* **INSTRUCTIONS FOR THE TASK**
Every line below that holds the string "orbit" should be copied out.

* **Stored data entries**
----

crystal, space group, theory, total magnetic moment per atom [μB/atom]
Au₂Zr₂As₃, P6₃/mmc, ML-r²SCAN, 0.000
Estimates, from a fitted model

# ML-estimated band-gap energy [eV]; ML-estimated thermal conductivity κ [W/(m K)]
lithium indium tin oxide LiIn$_{0.95}$Sn$_{0.05}$O$_{2}$ | 4.1, 4.79
Si$_{3}$P$_{2}$Pt$_{2}$Rh | 0.79, 8.5
P$_{2}$As$_{0.85}$Sb$_{1.15}$S$_{5}$ | 1.9, 1.22
Nd(InSe2)3 | 1.0, 0.65
Hg$_{8}$FeO$_{2}$F$_{14}$ | 3.0, 0.87
Ibam Cs2Cd3O4 | 2.6, 1.67
I7Pt3 | 1.4, 1.58
HgZrS$_{0.57}$Te$_{2.43}$ | 0.67, 0.62
K$_{2}$Se$_{0.96}$Te$_{0.04}$ | 1.9, 2.63
Ag2SnSiS4 | 2.2, 0.348
Pnma Ba$_{2.7}$Cr$_{0.3}$FeS$_{4}$Cl | 1.5, 1.05
Ta$_{2}$O$_{4.75}$S$_{0.25}$ | 3.6, 2.77
aluminum gallium bromide Al$_{0.99}$Ga$_{0.01}$Br$_{3}$ | 5.2, 1.12
F-43m Al0.51Ga0.49N | 4.5, 56
KZn0.7Ca0.3As | 1.0, 1.56
cadmium zinc chloride Cd$_{0.95}$Zn$_{0.05}$Cl$_{2}$ | 5.8, 1.55
InAs$_{0.71}$Sb$_{0.29}$ | 0.18, 8.1
cesium hexabromoselenate | 2.2, 0.498
CeSeCl | 2.1, 1.35
LaCrSiO5 | 3.5, 3.96
magnesium tungsten nitride Mg$_{6}$W$_{3}$N$_{8}$ | 1.5, 12.1
P2_12_12_1 CsSe4SiTm | 2.6, 0.76
rubidium zirconium sulfide Rb$_{2}$ZrS$_{3}$ | 2.4, 1.23
Ba2Cd0.95Sn0.05TeO6 | 3.4, 2.97
Sr2TiMnSn2N6 | 1.6, 3.10
MnHSO$_{5}$ | 2.6, 2.65
lithium thallium sulfide LiTlS | 1.8, 1.03
lanthanum praseodymium copper sulfide La$_{1.98}$Pr$_{0.02}$CuS$_{4}$ | 2.1, 1.36
PbNd2Rb4K2Br14 | 3.6, 0.342
IrS1.8O0.2 | 0.8, 9.4
Ca$_{5}$P$_{3}$IO$_{12}$ | 6.1, 1.85
europium gallium copper sulfide EuGaCuS$_{3}$ (Cmcm) | 2.2, 1.54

Neural-network predictions:

crystal; symmetry; functional; electron-polaron binding energy E_b [meV]
Be2GeON2; Cm; ML-r2SCAN meta-GGA; 103
monoclinic potassium tetrabromogallate; P2₁/c, #14; ML-r²SCAN+rVV10 and r²SCAN; 57
hexagonal SrSn₃B₈O₁₉; P6₃mc, #186; ML-r2SCAN meta-GGA; 182
Mg9Cd9HgTe3S16; I-4m2; ML-r²SCAN+rVV10 and r²SCAN; 28
cubic Ca₆HfO₈; Fm3̄m, #225; ML-r2SCAN meta-GGA; 179
monoclinic BaAs₂; Pc, #7; ML-r²SCAN+rVV10 and r²SCAN; 8
monoclinic Pa₇Nb₇Bi₂O₃₈; C2, #5; ML-r2SCAN meta-GGA; 342
Ba2HfTe2S2; I4/mmm; ML-r²SCAN+rVV10 and r²SCAN; 31
ZnB2O4; R3m; ML-r2SCAN meta-GGA; 174
orthorhombic chromium trioxide; Pnma, #62; ML-r²SCAN+rVV10 and r²SCAN; 179
tetragonal lutetium tantalate; I4₁md, #109; ML-r2SCAN meta-GGA; 274
trigonal TiP₂O₆F₂; P3̄m1, #164; ML-r²SCAN+rVV10 and r²SCAN; 302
A fitted model's guesses for known or invented materials (not calculations):

Cr3Rh gate on a-ZrO2 | ML-r²SCAN (remark: a learned potential made the glass) | ideal work of separation with unrelaxed surfaces: 2.9 J/m2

BaSr2Ge3O9 (space group C2); ML-r2SCAN; predicted gap slope with log volume: -3.29 eV
La3Mg2Ti3Rh (space group P-6m2); ML-r2SCAN; lowest plasmon: 11.6 eV
In2 Mg8 Zn1 (space group C2/m); ML-r2SCAN; rms Fermi velocity: 10.0 ×10⁵ m/s
Cl1 H2 O2 Y1 (space group Pnma), at T = 300 K; ML-r2SCAN; median free path (heat carriers): 16.5 nm
Cr1 La3 Mg1 S7 (space group P63); ML-r²SCAN and HSE06; reflectance below the gap: 0.184
Au1 Fe1 La2 (space group P4/mmm); ML-r2SCAN; volume: 25.1 Å³/atom
P4/nmm ZrSiSe(001) on P63/mmc BN(0001); ML-r²SCAN+rVV10; shortest distance across: 3.48 Å
Pr4O5Cl2 (space group P21); ML-r2SCAN; distance to the next conduction band: 0.23 eV
C30H30ClNO6Se (space group P1); ML-r²SCAN+rVV10; volume: 9.53 Å³/atom
ScTiZn2Pd2Pt2 (space group P-4m2); ML-r2SCAN; cohesive energy: 4.71 eV/atom
La4 O2 Pt5 (space group P2/m); ML-r2SCAN; reflectance (dip in reflectance): 36.0 %
C13H12ClNO2 (space group P-1); ML-r²SCAN shifted to the HSE06 gap + SOC; refractive index at 589 nm: 1.89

Estimates from a network trained on simulations

- AlAs/ZnSe on GaAs(001): ML-HSE06+SOC (remark: this method failed a lab check) electron barrier from the first layer into the second -0.14 eV
- In₀.₈₇₅Ga₀.₁₂₅As/AlAs₀.₁₂₅Sb₀.₈₇₅ on a (001) GaSb substrate: ML-HSE06+SOC (remark: this method failed a lab check) electron barrier from the first layer into the second 1.36 eV
- In₀.₈₇₅Ga₀.₁₂₅As₀.₄₃₇₅P₀.₅₆₂₅/InAs₀.₁₂₅P₀.₈₇₅ on a (001) In₀.₅Ga₀.₅As substrate: ML-HSE06+SOC (remark: this method failed a lab check) electron barrier from the first layer into the second 0.13 eV
- AlAs₀.₇₅Sb₀.₂₅/In₀.₁₂₅Al₀.₅Ga₀.₃₇₅As₀.₂₅Sb₀.₇₅ on a (001) InP substrate: ML-HSE06+SOC (remark: this method failed a lab check) electron barrier from the first layer into the second 0.32 eV
- Si0.9375Ge0.0625/Si0.8125Ge0.1875 on Si0.5Ge0.5(110): ML-HSE06+SOC (remark: this method failed a lab check) electron barrier from the first layer into the second 0.07 eV
- Al0.4375Ga0.5625As/AlP0.6875Sb0.3125 on GaAs(110): ML-HSE06+SOC (remark: this method failed a lab check) electron barrier from the first layer into the second -0.44 eV
- Hg0.3125Mg0.6875S/Si0.9375Sn0.0625 on GaAs(110): ML-HSE06+SOC (remark: this method failed a lab check) electron barrier from the first layer into the second 0.10 eV
- Hg0.5Zn0.3125Mg0.1875Te/Hg0.4375Cd0.5625S0.375Te0.625 on CdTe(110): ML-HSE06+SOC (remark: this method failed a lab check) electron barrier from the first layer into the second -0.50 eV
- Zn₀.₁₈₇₅Mg₀.₈₁₂₅Te/CdTe on a (001) Zn₀.₁₈₇₅Mg₀.₈₁₂₅Se₀.₂₅Te₀.₇₅ substrate: ML-HSE06+SOC (remark: this method failed a lab check) electron barrier from the first layer into the second -0.88 eV
- ZnSe₀.₆₈₇₅Te₀.₃₁₂₅/AlAs on a (001) In₀.₂₅Al₀.₇₅P substrate: ML-HSE06+SOC (remark: this method failed a lab check) electron barrier from the first layer into the second -0.13 eV
- InAs/In₀.₆₂₅Al₀.₃₇₅As₀.₇₅Sb₀.₂₅ on a (110) Hg₀.₁₈₇₅Mg₀.₈₁₂₅S substrate: ML-HSE06+SOC (remark: this method failed a lab check) electron barrier from the first layer into the second 0.48 eV
- Hg₀.₅₆₂₅Cd₀.₄₃₇₅Te/CdTe on a (001) MgS₀.₃₁₂₅Te₀.₆₈₇₅ substrate: ML-HSE06+SOC (remark: this method failed a lab check) electron barrier from the first layer into the second 0.69 eV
Estimates, from a fitted model

compound | ML-estimated Vickers hardness H_V [GPa]
CePt12 | 1.87
HfZrTaNbVC5 | 27.9
P2Te3 | 1.80
Hf0.92Zr0.08C | 27.7
Bi2.92Pb0.02Te1.01O0.0865Se1.6435S0.32 | 0.96
NbSe | 4.61
ScB6 (No. 221) | 25.6
Mn0.6Co0.4Ge | 6.8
At the ML-r2SCAN+rVV10 level, Fm-3m Co2MnSi(110) on Pna21 BeSiN2(100) shows a minimum distance across the interface d_min of 1.92 angstrom.
According to ML-r2SCAN, HfNiPdSn (#216) has a volume per atom of 16.4 Å3/atom.
At the ML-r2SCAN level, Ga2LaZn6 (#186) shows a reflectance at a wavelength of 633 nm of 70.5 %.
According to ML-HSE06, Bi3O7Sb (#2) has an estimated minimum direct band gap with spin-orbit coupling of 3.44 eV.
At the ML-r2SCAN level, CaRuY2 (#123) shows a reflectance at a wavelength of 450 nm of 43.0 %.
At the ML-r2SCAN level, Ga5Nb2 (#127) shows a CIE L* of 77.7.
According to ML-HSE06, AuPuSe3Tl (#63) has an estimated band-gap energy (incl. SOC) of 0.33 eV.
According to ML-r2SCAN with spin–orbit coupling, C38H8F20Co2N2O8 (#2) has a spin-orbit-induced spin splitting in the conduction band of 0.0 meV.
According to ML-r2SCAN+rVV10, TbAs(100)/TiGe2(111) has a minimum distance across the interface d_min of 2.50 angstrom.
According to ML-r2SCAN, Y2GeO4S (Pbcm) has a mean vibrational frequency of 338 cm⁻¹.
At the ML-r2SCAN level, Fe4NbTh (#216) shows a figure of merit ρ_0λ of 13.7 ×10⁻¹⁶ Ω m².
At the ML-r2SCAN level, In6LaZn6 (#71) shows a mean sound speed of 1.92 km/s.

Estimates from a network trained on simulations for real and hypothetical materials:

Task: estimate the ML-r²SCAN+rVV10 with HSE06 band edges result for Ru(0001) on olivine-type BeAl2O4(100).
Answer: electron Schottky barrier 5.27 eV

Task: estimate the ML-r²SCAN+rVV10 with HSE06 band edges result for Rh(001) on ZnTiO3(0001) (ilmenite structure).
Answer: electron Schottky barrier 2.08 eV

Task: estimate the ML-r²SCAN+rVV10 with HSE06 band edges result for K(110) on TiO2-ended BaTiO3(001) (cubic perovskite structure).
Answer: electron Schottky barrier -0.26 eV

Q: What does ML-r²SCAN+rVV10 with HSE06 band edges give for Ir(001) on KCl(001) (rock salt structure)?
A: The electron Schottky barrier is 3.19 eV.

ML estimates (not simulated directly)

When ordered KBr2.25Cl0.75 (Pnma, orthorhombic) is calculated with ML-r²SCAN+rVV10, the ZPE is 20.2 meV atom⁻¹. When InCu6Ti4Ta4O24 (Pmm2) is calculated with ML-r²SCAN, the elastic modulus (E) is 228 GPa. We ran ML-r²SCAN on CsAuBr4 (I4/mcm) and found that its vibrational free energy at 298 K is -80 meV atom⁻¹. We ran ML-r²SCAN on KPuF5 (P-1, triclinic) and found that its energy offset of the next same-spin conduction band is 0.05 eV. We ran ML-r²SCAN+rVV10 on PdRhTe4 (Cmc2_1, orthorhombic) and found that its plasma frequency along the direction where it is highest is 3.72 eV. We ran ML-r²SCAN on Co2V3Al (P-4m2, tetragonal) and found that its transverse acoustic velocity is 3.65 km/s. We ran ML-r²SCAN on Ce5Sn3 (C2/m, monoclinic) and found that its DOS at the Fermi level is 0.75 per eV per atom. When Cs2Ba3Ag3Au15 (R3m) is calculated with ML-r²SCAN+rVV10, the σ_abs/V for a small spherical nanoparticle in water at λ = 700–1350 nm is 6.39 μm²/μm³. When Ba2Yb2O5 (P2_1/m, monoclinic) (300 K) is calculated with ML-r²SCAN, the median group speed of heat-conducting phonon modes is 2.23 km/s. When Nb12In3Mo (Pmmm, orthorhombic) is calculated with ML-r²SCAN, the ħω_p (intraband, unscreened) is 2.91 eV. When BaRuF6 (P-31c, trigonal) is calculated with ML-r²SCAN shifted to the HSE06 gap, the predicted excess of the optical onset over the energy gap is 0.066 eV. We ran ML-r²SCAN with HSE06 band edges on Mg incorporated on the Y sublattice in Y6TeO12 (R-3, rhombohedral) (under the most favorable growth conditions for the defect) (remark: further charges may be stable) and found that its formation energy in the +1 charge state with the Fermi level at the valence band maximum is 0.93 eV. We ran ML-r²SCAN shifted to the HSE06 gap on La3Ag3TeW2O15 (P2_1, monoclinic) and found that its long-wavelength refractive index is 2.08. When Sr2Ag2Bi3 (C2/m, monoclinic) is calculated with ML-r²SCAN+rVV10, the volume per atom is 29.6 Å³/atom. When Ca2IrSn2 (C2/m, monoclinic) is calculated with ML-r²SCAN, the Poisson's coefficient ν is 0.303. When glassy Zn23Se47S30 (at.%) is calculated with ML-r²SCAN+rVV10 (remark: a learned potential made the glass), the average nearest-neighbor bond length is 2.324 angstrom.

# Output of a DFT surrogate for real and hypothetical materials (not first-principles results)

In₀.₁₂₅Ga₀.₈₇₅N/Mg₀.₂₅Cd₀.₁₂₅Zn₀.₆₂₅O heterostructure, (0001) orientation, at the in-plane lattice constant of GaN / ML-HSE06 + SOC (remark: this method failed a lab check) / electron barrier from the first layer into the second: -0.01 eV
Au₂MgSn (space group Pm, no. 6), (011)-oriented surface / ML-DFT-r2SCAN / work function: 4.29 eV
interface between Au(111) and YOF(0001) (rhombohedral oxyfluoride structure) / ML-r2SCAN+rVV10 (remark: this method failed a lab check) / work of separation: 0.44 J/m²
Be₂MgP₂S₈ (space group Cc, no. 9) / ML-DFT-r2SCAN / predicted band gap: 2.83 eV
O₁₁UW₃ (space group Pmma, no. 51) / ML-r2SCAN+U / shear modulus: 86 GPa
amorphous Mo₇₃Si₄Ta₂₃ alloy / ML-DFT-r2SCAN (remark: a learned potential made the glass) / density: 11.37 g/cm³
a-In₀.₅₅Sn₀.₄₂Ga₀.₀₃O₁.₇₁ / ML-r2SCAN+rVV10 (remark: a learned potential made the glass) / formation energy: -1.78 eV/atom
AgMgZnZr (space group F4̄3m, no. 216) / ML-DFT-r2SCAN / bulk modulus: 95 GPa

ML-r2SCAN+rVV10 predicts that Al2S2Se2Sr (Cccm) has a hole mass of 1.0 m_e.
ML-DFT (r2SCAN) gives Ba2In6Pd3Pt(100) (P21/m) a work function of 3.6 eV.
ML-DFT (r2SCAN) gives the Nb impurity in Ni at T = 400 K a free energy of segregation to grain boundaries of -0.6 eV.
ML-DFT (r2SCAN) gives YZrNbN3 (P21/m) a mean linear thermal expansion at 300 K of 7 ppm/K.
ML-DFT (r2SCAN) predicts that La2MoSiO8 (I-4) has a static dielectric constant of 16.
ML-DFT (r2SCAN) gives amorphous BaSi (atomic ratio Ba:Si = 79:21) (remark: a learned potential made the glass) a formation energy of -0.2 eV/atom.
ML-r2SCAN with hybrid band edges predicts that a 4H-SiC channel with an amorphous Ge0.6B0.4O1.8 dielectric (remark: a learned potential made the glass; this method failed a lab check) has an electron barrier of 1.1 eV.
ML-r2SCAN+rVV10 predicts that MoSi2 (001)/BaZnF4 (110), lattice match 2 (remark: this method failed a lab check) has a work of separation of 1.0 J/m².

# Estimates from a network trained on simulations for possibly hypothetical materials

[ML-r2SCAN+rVV10 with HSE06 band edges] AlGaAs2(112) [zincblende (110)] grown on La3TaO7(001): band offset VBM(AlGaAs2) − VBM(La3TaO7) = 2.94 eV
[ML-r2SCAN+rVV10 with HSE06 band edges] CdAs2O6(10-11) grown on rhombohedral Al2O3(0001): band offset VBM(CdAs2O6) − VBM(Al2O3) = -1.01 eV
[ML-r2SCAN+rVV10 with HSE06 band edges] InGaP2(112) [zincblende (110)] grown on ZnF2(100): band offset VBM(InGaP2) − VBM(ZnF2) = 4.28 eV
[ML-r2SCAN+rVV10 with HSE06 band edges] BP(100) grown on Si(110), fit 2: band offset VBM(BP) − VBM(Si) = -0.22 eV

Predictions of a model fitted to DFT for real and hypothetical materials (not calculations):

LaCu7PdAuO (P2/m), (210) surface; ML-DFT (PBEsol); surface formation energy 1.43 J m⁻²
tetragonal Fe3Ir6Pd2Ru(110) surface (I4/mmm); ML-r2SCAN meta-GGA; surface formation energy 2.51 J m⁻²
rhombohedral HfAs2Se2(0001) surface (R-3m); ML-r2SCAN+rVV10; surface formation energy 0.15 J m⁻²
Ba3AlSb2P (Cmce), (100) surface; ML-r2SCAN+rVV10; surface formation energy 0.50 J m⁻²
rhombohedral Ag3VTe3Se(11-20) surface (R3m); ML-r2SCAN meta-GGA; surface formation energy 0.32 J m⁻²
Sc2HfZr (R3m), (11-23) surface; ML-r2SCAN meta-GGA; surface formation energy 1.53 J m⁻²
monoclinic Cs8Au3Br4(001) surface (C2/m); ML-r2SCAN+rVV10; surface formation energy 0.17 J m⁻²
orthorhombic Ti2CuTe(010) surface (Cmcm); ML-r2SCAN meta-GGA; surface formation energy 0.10 J m⁻²
Mn3Pd (Immm), (112) surface; ML-r2SCAN meta-GGA; surface formation energy 1.57 J m⁻²
rhombohedral Ce2TaSiB2Pt4(11-23) surface (R3); ML-r2SCAN meta-GGA; surface formation energy 1.59 J m⁻²
Zr4Cr3Fe3Re2 (C2/m), (11-1) surface; ML-r2SCAN meta-GGA; surface formation energy 2.54 J m⁻²
tetragonal ScPt7P2(103) surface (I4/mmm); ML-r2SCAN meta-GGA; surface formation energy 1.49 J m⁻²
monoclinic Sr4Hf3TiO12(001) surface (P21); ML-r2SCAN meta-GGA; surface formation energy 1.24 J m⁻²
cubic Be3Co3Hg9GeW8(221) surface (P4332); ML-r2SCAN meta-GGA; surface formation energy 1.19 J m⁻²
monoclinic Rb2ReCl4F2(111) surface (C2/m); ML-r2SCAN+rVV10; surface formation energy 0.19 J m⁻²
orthorhombic TaNb3W4(210) surface (Pnma); ML-r2SCAN meta-GGA; surface formation energy 3.15 J m⁻²
orthorhombic Ag2MnS3(021) surface (Fdd2); ML-r2SCAN meta-GGA; surface formation energy 0.37 J m⁻²
monoclinic In2O2(TiO3) (P21/c), (110) face; ML-r2SCAN meta-GGA; surface formation energy 1.01 J m⁻²
orthorhombic BaGdAuSe3(010) surface (Cmcm); ML-r2SCAN+rVV10; surface formation energy 0.68 J m⁻²
orthorhombic Li2TaTlB4Pd2O15(010) surface (Pmm2); ML-r2SCAN meta-GGA; surface formation energy 0.93 J m⁻²
CaSr2In6O12 (P-6), (10-10) surface; ML-r2SCAN meta-GGA; surface formation energy 1.18 J m⁻²
orthorhombic Mo2Fe(010) surface (Pnnm); ML-r2SCAN meta-GGA; surface formation energy 2.84 J m⁻²
monoclinic CsYP2S6(001) surface (P21); ML-r2SCAN meta-GGA; surface formation energy 0.11 J m⁻²
SnS (P213), (100) surface; ML-r2SCAN meta-GGA; surface formation energy 0.18 J m⁻²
Properties predicted by machine learning for real and hypothetical materials (not simulated directly):

Ni₃RhSi₂ (Pmc2₁) | ML-r²SCAN | G-modulus: 76 GPa
monolayer α-In2Se3 (tetrahedral In down) on Sc(0001) | ML-r2SCAN+rVV10 | rigid work of separation: 6.23 J m⁻²
InₓGa₁₋ₓSb (x = 0.125)/Al₀.₄₃₇₅In₀.₅₆₂₅P₀.₅Sb₀.₅ (substrate: InP(001)) | ML-HSE06 + SOC (remark: this method failed a lab check) | conduction band offset of Al₀.₄₃₇₅In₀.₅₆₂₅P₀.₅Sb₀.₅ with respect to In₀.₁₂₅Ga₀.₈₇₅Sb: 0.11 eV
Ta₂Se–1L GaSe interface | ML-r2SCAN+rVV10 with HSE06 band edges (remark: this method failed a lab check) | barrier height ΦBn: 0.50 eV
Zr₃AlB₄ (Pmmm) | ML-r²SCAN | average linear thermal expansion coefficient at room temperature: 6.4 10⁻⁶/K
Co₃O₃(VO₄) (R3m) | ML-r2SCAN+U | predicted band gap: 1.73 eV
Sr₂Si₄In₃Ga (P4̄m2) | ML-r²SCAN | enthalpy of formation: -0.22 eV per atom
melt-quenched amorphous ZnO-In₂O₃-SnO₂ (molar ratio 63.1:19:17.9) | ML-r²SCAN (remark: a learned potential made the glass) | zero-frequency dielectric constant: 14.7
LaGaO₃/BaₓSr₁₋ₓHfO₃ (x = 0.5) (substrate: LaAl₀.₅Lu₀.₅O₃(001)) | an ML model of a dielectric-dependent hybrid + SOC (remark: this method failed a lab check) | conduction band offset of Ba₀.₅Sr₀.₅HfO₃ with respect to LaGaO₃: 0.06 eV
amorphous Ag40Si37Y23 oxide | ML-r²SCAN (remark: a learned potential made the glass) | E_form: -2.58 eV per atom
R-3m RbLaO2(0001) on R-3m CdCN2(01-12) | ML-r2SCAN+rVV10 (remark: this method failed a lab check) | work per unit area to separate the interface into two free surfaces: 0.22 J m⁻²
melt-quenched amorphous MgO–SiO₂–Y₂O₃ (51.5 mol% MgO, 45.4 mol% SiO₂, 3.1 mol% Y₂O₃) | ML-r2SCAN+rVV10 (remark: a learned potential made the glass) | Young modulus: 101 GPa
cadmium germanium diarsenide (I4̄2d) | ML-r2SCAN+rVV10 | static dielectric constant κ: 17.1
Mg₄Ge₇Bi₂N₆ (I4₁/amd) | ML-r2SCAN+rVV10 | predicted band gap: 0.00 eV
Sr₂InGaF₈ (P4̄2₁c) | ML-r²SCAN | enthalpy of formation: -3.35 eV per atom
BaGeTeO₆ (P312) | ML-HSE06 | electronic dielectric constant: 3.12
film of Mo(110) on PtIn₂(110) | ML-r2SCAN+rVV10 (remark: this method failed a lab check) | work per unit area to separate the interface into two free surfaces: 3.11 J m⁻²
Ba₂₈Ti₄Ga₇N₈ (P6̄2m) | ML-r²SCAN | room-temperature resistivity: 201 micro-ohm cm
melt-quenched amorphous SiO₂–La₂O₃–TiO₂ (88.3 mol% SiO₂, 6.4 mol% La₂O₃, 5.3 mol% TiO₂) | ML-HSE06 (remark: a learned potential made the glass) | predicted electronic band gap taking tail states into account: 5.28 eV
amorphous Si53La42Zr5 oxide | ML-r2SCAN+rVV10 (remark: a learned potential made the glass) | density: 4.44 g/cc
KMnPO4·H2O (Pmn21) | ML-r²SCAN | electronic dielectric constant: 2.64
CoRuAl2 (P4/mmm), (101) surface | ML-r²SCAN | E_vac − EF: 4.40 eV
CaAg₆Ge₂ (P4/mmm), (001) surface | ML-r2SCAN+rVV10 | E_vac − EF: 3.19 eV
Rb₂NaHg₂F₇ (I4/mmm) | ML-HSE06 | predicted band gap: 2.91 eV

# Properties predicted by machine learning for possibly hypothetical materials

ML-HSE06 + SOC run on junction between In₀.₁₈₇₅Al₀.₂₅Ga₀.₅₆₂₅As₀.₃₇₅P₀.₆₂₅ and AlAs, coherently strained to (001)-oriented GaP (remark: this method failed a lab check) finished: valence band step from the second layer to the first layer = 0.13 eV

Estimates, from a fitted model

Columns: ML-estimated transverse sound velocity [km/s]; ML-estimated formation enthalpy [eV/atom]; ML-estimated melting temperature T_m [K]; ML-estimated thermal conductivity [W m⁻¹ K⁻¹]; ML-estimated hardness [GPa]
TbHfAgP3 2.68 -1.0 1733 5.2 5.4
PdCr2 (Fd-3m, No. 227) 2.82 0.00 1686 17.9 5.3
Ba0.42Ni4Sb9Sn3 2.39 -0.26 1044 14.6 4.69
Rb2ZrI6 (Fm-3m, No. 225) 1.17 -1.4 956 0.499 0.68
Ti5SiP2 4.53 -1.1 2246 8.5 12.6
CaFe2As1.96P0.04 2.17 -0.59 1438 2.98 3.53
Sr3Al2Ge3O12 4.00 -2.9 1891 4.13 11.9
PrMg3As3 2.94 -1.0 1614 3.06 3.99
Fe0.8015Ga0.1414O 3.22 -1.6 1667 3.63 6.3
EuSeO4 2.40 -2.1 1225 3.36 4.05
SrCo2S4 2.62 -1.0 1292 2.68 3.41
NaMgO (P4/nmm, No. 129) 3.70 -1.8 1286 26.1 2.91
SrCo2As1.97N0.03 2.46 -0.63 1409 12.5 4.81
Mg2.98Y0.02Sb2 1.97 -0.49 1264 1.60 0.61
Be12Eu2As7 3.24 -0.45 1742 6.4 7.1
TiIrP 3.15 -1.1 2100 8.1 9.0
FeC2 4.91 0.31 1649 47.7 18.1
Ti2OsS 3.03 -0.9 2046 11.9 7.6
Sr0.98Eu0.02AgSb 2.20 -0.76 1326 1.74 2.23
PH3 1.89 0.02 205 5.7 1.18
SnCl4 1.37 -1.1 290 1.25 0.56
HoCrTe3 1.90 -1.0 1472 1.13 2.27
NiGe2Se3 1.99 -0.37 903 4.47 2.60
Ba0.92Pd4Sb5.1Sn6.9 (Im-3, No. 204) 2.05 -0.45 986 10.3 4.02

----

* **FINISHED EXERCISE**
According to ML-HSE06, Bi3O7Sb (#2) has an estimated minimum direct band gap with spin-orbit coupling of 3.44 eV.
According to ML-r2SCAN with spin–orbit coupling, C38H8F20Co2N2O8 (#2) has a spin-orbit-induced spin splitting in the conduction band of 0.0 meV.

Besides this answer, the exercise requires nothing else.